- YOUR ASSIGNMENT
Even where a record seems odd, copy it exactly as it appears below.

- RECORDS FOR THE TASK
Calculated properties

Task: estimate the PBE result for CdSnSiGeO₇ (space group P1).
Answer: electron band mass 0.29 m_0

Task: estimate the PBEsol+D3 result for a sheet of PbSiCS (space group R3m) (1 layer).
Answer: electron band mass 0.24 m_0

Q: What does PBE+D3(BJ) give for MoSeTe (space group P6₃mc)?
A: The electron band mass is 0.49 m_0.

Q: What does PBEsol give for MgSnPbBr₆ (space group P312)?
A: The electron band mass is 0.34 m_0.

Q: What does GFN1-xTB (tight binding) give for ordered Na₀.₅Li₀.₅Ag₄Cl₅ (space group P1̄) (remark: doubtful: it relaxed to a cell whose proportions differ from the given one's by over 8%)?
A: The electron band mass is 1.85 m_0.

Task: estimate the WC result for ordered AlAs₀.₄P₀.₂Sb₀.₄ (space group C2) (remark: doubtful).
Answer: electron band mass 0.32 m_0

Q: What does LDA give for MgSiO3 (space group C2/m)?
A: The electron band mass is 0.42 m_0.

Task: estimate the r²SCAN result for HfZrTiGeO₈ (space group I4̄).
Answer: electron band mass 2.33 m_0

Task: estimate the PBE result for Bi2AlGaO6 (space group R3).
Answer: electron band mass 0.52 m_0

Q: What does r²SCAN give for ordered HfSnTe₀.₅S₁.₅Se₂ (space group P1)?
A: The electron band mass is 0.57 m_0.

Task: estimate the PBEsol result for SnGe₂S₅O (space group P1).
Answer: electron band mass 0.38 m_0

Q: What does PBE give for HfSiC₂ (space group R3m) (remark: doubtful)?
A: The electron band mass is 0.47 m_0.

Q: What does PBEsol give for Ga3Al2P4As (space group Cm) (remark: doubtful)?
A: The electron band mass is 0.35 m_0.

Q: What does PBE+D3(BJ) give for an isolated sheet of Cu₂WS₂Se₂ (space group Cmm2) (1 layer)?
A: The electron band mass is 1.17 m_0.

Task: estimate the PBE+D3(BJ) result for an isolated sheet of ordered SnPtS₃.₅Se₀.₅ (space group Cm) (2 layers).
Answer: electron band mass 0.76 m_0

Task: estimate the LDA result for LiNbS3 (space group R3c).
Answer: electron band mass 0.58 m_0

Task: estimate the r²SCAN result for SnGe2N4 (space group P21/m).
Answer: electron band mass 0.20 m_0

Task: estimate the LDA result for a sheet of PbI2 (space group Cmce) (2 layers).
Answer: electron band mass 0.25 m_0

Task: estimate the LDA result for an isolated sheet of Bi₂Te₃ (space group R3̄m) (3 layers).
Answer: electron band mass 0.08 m_0

Q: What does PBE+D3(BJ) give for ordered WS₀.₅Se₁.₅ (space group P2₁/m) (remark: doubtful)?
A: The electron band mass is 0.47 m_0.

Task: estimate the LDA result for RbAlHf2S5O (space group Amm2) (remark: doubtful).
Answer: electron band mass 0.55 m_0

Q: What does GFN1-xTB (tight binding) give for SnSi₄GeC₆ (space group Cm)?
A: The electron band mass is 0.45 m_0.

Q: What does WC give for BiScSb₂Se₂Te₄ (space group Pm)?
A: The electron band mass is 0.40 m_0.

Q: What does r²SCAN+D4 give for an isolated sheet of AlSe (space group C2/m) (1 layer)?
A: The electron band mass is 0.35 m_0.

Task: estimate the PBE+D3(BJ) result for an isolated sheet of NiTiCl₆ (space group R3) (2 layers) (remark: doubtful).
Answer: electron band mass 6.67 m_0

Q: What does PBE give for ordered CsAuBr₁.₅Cl₁.₅ (space group Fmm2)?
A: The electron band mass is 0.31 m_0.

Task: estimate the PBEsol result for ordered Mg₀.₇₅Zn₀.₁₂₅Cd₀.₁₂₅O (space group Cm).
Answer: electron band mass 0.29 m_0

Task: estimate the PBE result for BaCaPt₃O₈ (space group R3m).
Answer: electron band mass 1.96 m_0

Q: What does r²SCAN+rVV10 give for an isolated sheet of InGa₂Se₂S (space group Cm) (2 layers)?
A: The electron band mass is 0.18 m_0.

Q: What does PBE give for ordered Ge₀.₅Sn₀.₂₅Si₀.₂₅O₂ (space group P1)?
A: The electron band mass is 0.63 m_0.

Task: estimate the PBE+D3(BJ) result for a sheet of Bi3SbSeTe5 (space group Cm) (1 layer).
Answer: electron band mass 0.10 m_0

Task: estimate the r²SCAN+D3(BJ) result for a sheet of PbHgTe2 (space group R3m) (3 layers).
Answer: electron band mass 0.07 m_0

- OUTPUT OF THE EXERCISE
Calculated properties

Task: estimate the PBE result for CdSnSiGeO₇ (space group P1).
Answer: electron band mass 0.29 m_0

Task: estimate the PBEsol+D3 result for a sheet of PbSiCS (space group R3m) (1 layer).
Answer: electron band mass 0.24 m_0

Q: What does PBE+D3(BJ) give for MoSeTe (space group P6₃mc)?
A: The electron band mass is 0.49 m_0.

Q: What does PBEsol give for MgSnPbBr₆ (space group P312)?
A: The electron band mass is 0.34 m_0.

Q: What does GFN1-xTB (tight binding) give for ordered Na₀.₅Li₀.₅Ag₄Cl₅ (space group P1̄) (remark: doubtful: it relaxed to a cell whose proportions differ from the given one's by over 8%)?
A: The electron band mass is 1.85 m_0.

Task: estimate the WC result for ordered AlAs₀.₄P₀.₂Sb₀.₄ (space group C2) (remark: doubtful).
Answer: electron band mass 0.32 m_0

Q: What does LDA give for MgSiO3 (space group C2/m)?
A: The electron band mass is 0.42 m_0.

Task: estimate the r²SCAN result for HfZrTiGeO₈ (space group I4̄).
Answer: electron band mass 2.33 m_0

Task: estimate the PBE result for Bi2AlGaO6 (space group R3).
Answer: electron band mass 0.52 m_0

Q: What does r²SCAN give for ordered HfSnTe₀.₅S₁.₅Se₂ (space group P1)?
A: The electron band mass is 0.57 m_0.

Task: estimate the PBEsol result for SnGe₂S₅O (space group P1).
Answer: electron band mass 0.38 m_0

Q: What does PBE give for HfSiC₂ (space group R3m) (remark: doubtful)?
A: The electron band mass is 0.47 m_0.

Q: What does PBEsol give for Ga3Al2P4As (space group Cm) (remark: doubtful)?
A: The electron band mass is 0.35 m_0.

Q: What does PBE+D3(BJ) give for an isolated sheet of Cu₂WS₂Se₂ (space group Cmm2) (1 layer)?
A: The electron band mass is 1.17 m_0.

Task: estimate the PBE+D3(BJ) result for an isolated sheet of ordered SnPtS₃.₅Se₀.₅ (space group Cm) (2 layers).
Answer: electron band mass 0.76 m_0

Task: estimate the LDA result for LiNbS3 (space group R3c).
Answer: electron band mass 0.58 m_0

Task: estimate the r²SCAN result for SnGe2N4 (space group P21/m).
Answer: electron band mass 0.20 m_0

Task: estimate the LDA result for a sheet of PbI2 (space group Cmce) (2 layers).
Answer: electron band mass 0.25 m_0

Task: estimate the LDA result for an isolated sheet of Bi₂Te₃ (space group R3̄m) (3 layers).
Answer: electron band mass 0.08 m_0

Q: What does PBE+D3(BJ) give for ordered WS₀.₅Se₁.₅ (space group P2₁/m) (remark: doubtful)?
A: The electron band mass is 0.47 m_0.

Task: estimate the LDA result for RbAlHf2S5O (space group Amm2) (remark: doubtful).
Answer: electron band mass 0.55 m_0

Q: What does GFN1-xTB (tight binding) give for SnSi₄GeC₆ (space group Cm)?
A: The electron band mass is 0.45 m_0.

Q: What does WC give for BiScSb₂Se₂Te₄ (space group Pm)?
A: The electron band mass is 0.40 m_0.

Q: What does r²SCAN+D4 give for an isolated sheet of AlSe (space group C2/m) (1 layer)?
A: The electron band mass is 0.35 m_0.

Task: estimate the PBE+D3(BJ) result for an isolated sheet of NiTiCl₆ (space group R3) (2 layers) (remark: doubtful).
Answer: electron band mass 6.67 m_0

Q: What does PBE give for ordered CsAuBr₁.₅Cl₁.₅ (space group Fmm2)?
A: The electron band mass is 0.31 m_0.

Task: estimate the PBEsol result for ordered Mg₀.₇₅Zn₀.₁₂₅Cd₀.₁₂₅O (space group Cm).
Answer: electron band mass 0.29 m_0

Task: estimate the PBE result for BaCaPt₃O₈ (space group R3m).
Answer: electron band mass 1.96 m_0

Q: What does r²SCAN+rVV10 give for an isolated sheet of InGa₂Se₂S (space group Cm) (2 layers)?
A: The electron band mass is 0.18 m_0.

Q: What does PBE give for ordered Ge₀.₅Sn₀.₂₅Si₀.₂₅O₂ (space group P1)?
A: The electron band mass is 0.63 m_0.

Task: estimate the PBE+D3(BJ) result for a sheet of Bi3SbSeTe5 (space group Cm) (1 layer).
Answer: electron band mass 0.10 m_0

Task: estimate the r²SCAN+D3(BJ) result for a sheet of PbHgTe2 (space group R3m) (3 layers).
Answer: electron band mass 0.07 m_0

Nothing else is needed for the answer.